→ ACTIVITY
For the data below, give again exactly the lines from the one containing "2.29 eV | - |" through the one containing "6.86 eV | - |", both ends included, and no others.

→ MATERIAL PROVIDED
----------------

First-principles data

| crystal | symmetry | case | theory | result | experiment |
|---|---|---|---|---|---|
| strontium cobalt phosphide SrCo2P2 | No. 139 | - | PBEsol | density 5.59 g/cm³; states at Fermi level 0.67 per eV per atom | - |
| BaZr(BO3)2 | No. 148 | - | PBE | density 4.26 g/cm³; energy above competing phases -23 meV/atom; cohesive energy 6.87 eV/atom | - |
| LiTbMgHg4 intermetallic | No. 38 | - | r²SCAN | formation energy -0.40 eV per atom | - |
| cesium europium chloride Cs3EuCl6 | No. 14 | - | PBE | largest atomic moment 6.17 μB; magnetisation 0.17 T; lead of parallel spins over the best other order 0.0 meV per magnetic atom | - |
| lithium molybdenum oxide Li2MoO3 | No. 2 | - | r2SCAN+U+rVV10 | density 4.73 g/cm³; energy above competing phases 6 meV/atom | Li2MoO3 (α, cubic, Fm-3m): density = 4.89 g/cm³ (X-ray density, X-ray diffraction) |
| copper sulfide Cu7S8 | No. 166 | - | PBE | density 4.47 g/cm³; energy above competing phases 16 meV/atom; cohesive energy 3.45 eV/atom; states at Fermi level 0.33 per eV per atom | - |
| cesium strontium vanadium oxide CsSrVO4 | No. 11 | - | PBE | formation energy -2.61 eV per atom | - |
| cobalt beryllium carbide CoBe4C | No. 63 | - | PBE | net magnetic moment 0.13 μB per atom | - |
| uranium nickel antimonide UNiSb2 | No. 129 | - | r²SCAN | net magnetic moment 0.00 μB per atom | - |
| TlSiTe2 | No. 14 | - | r²SCAN | density 5.47 g/cm³; cohesive energy 3.07 eV/atom | - |
| potassium sodium iron oxide KNa3FeO3 | No. 36 | - | r²SCAN | formation energy -1.44 eV per atom | - |
| Cs2NiO3 | P-1 | - | r2SCAN+U | density 4.71 g/cm³ | - |
| BeV2SiO8 | No. 5 | - | r²SCAN | net magnetic moment 0.00 μB per atom | - |
| Rb2AgInCl6 double perovskite | No. 225 | - | HSEsol | calculated band gap 2.29 eV | - |
| sodium barium tungsten oxide Na2BaW2O8 | No. 148 | - | HSE06 | calculated least direct gap 6.86 eV | - |
| magnesium iron aluminum sulfide Mg2FeAl3S8 | No. 44 | - | r²SCAN | largest atomic moment 3.58 μB; magnetisation 0.00 T; lead of parallel spins over the best other order -88 meV per magnetic atom | - |
| Zn2AlSi2N5 | No. 20 | - | PBE | net magnetic moment 0.00 μB per atom | - |
| PdPtAu intermetallic | No. 63 | - | r²SCAN | density 17.40 g/cm³; energy above competing phases 41 meV/atom; cohesive energy 4.42 eV/atom; states at Fermi level 1.20 per eV per atom | - |
| zinc manganese chloride ZnMnCl4 | No. 43 | - | a study of an altermagnet's splitting in HSE06 (with r2SCAN+U's k-mesh correction) | mean altermagnetic splitting in HSE06 0.089 eV | - |
| Li2CaGeO4 | No. 121 | - | HSE06 | net magnetic moment 0.00 μB per atom | - |
| sodium zinc phosphide NaZnP | No. 129 | - | HSE06 | calculated least direct gap 1.79 eV | - |
| Cs4Cd2TeSe3 | No. 8 | - | HSE06 under pressure (with r2SCAN+rVV10's cells and pressures) | least direct HSE06 gap's slope with the logarithm of the volume -3.22 eV | - |
| LiTlCl2 | Cmcm | - | r²SCAN | density 4.56 g/cm³; energy above competing phases 6 meV/atom; cohesive energy 3.18 eV/atom | - |
| FeCo2Be intermetallic | No. 123 | - | r²SCAN | formation energy -0.17 eV per atom | - |
| barium cobalt aluminum silicide BaCoAl4Si2 | No. 123 | - | r²SCAN | bulk modulus 89 GPa | - |
| CoAsO4 | I-4 | element: Li | r2SCAN+U | mean voltage of filling it with Li 4.44 V; capacity on filling it with Li 131 mAh/g | - |
| RbTlSe2 | I4/mcm | - | a fit to the RPA's screening (on r2SCAN's bands) | inverse range of the screening 1.17 Å⁻¹ | - |
| cesium calcium scandium iodide Cs2CaScI6 | No. 187 | - | HSE06 | calculated least direct gap 1.47 eV; calculated band gap with spin-orbit coupling 1.25 eV | - |
| molybdenum carbide Mo2C | No. 58 | - | PBE | density 9.03 g/cm³; energy above competing phases -57 meV/atom; cohesive energy 6.97 eV/atom; states at Fermi level 0.59 per eV per atom | Mo2C (hexagonal, P63/mmc): density = 9.12 g/cm³ (theoretical (fully dense)); Mo2C (β, hexagonal, P63/mmc): cohesive energy = 7.18 eV per atom (atomization energy from thermochemical data at 298 K) |
| CrSiS3 | R-3 | - | PBE | calculated band gap 1.51 eV | - |
| NaAl(SO4)2 | C2/m | - | GW (G0W0@r2SCAN) | calculated band gap 9.71 eV | - |
| MoB2O6 | No. 31 | - | r²SCAN | volume 12.3 Å³ per atom | - |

----------------

→ WRITTEN REPLY
| Rb2AgInCl6 double perovskite | No. 225 | - | HSEsol | calculated band gap 2.29 eV | - |
| sodium barium tungsten oxide Na2BaW2O8 | No. 148 | - | HSE06 | calculated least direct gap 6.86 eV | - |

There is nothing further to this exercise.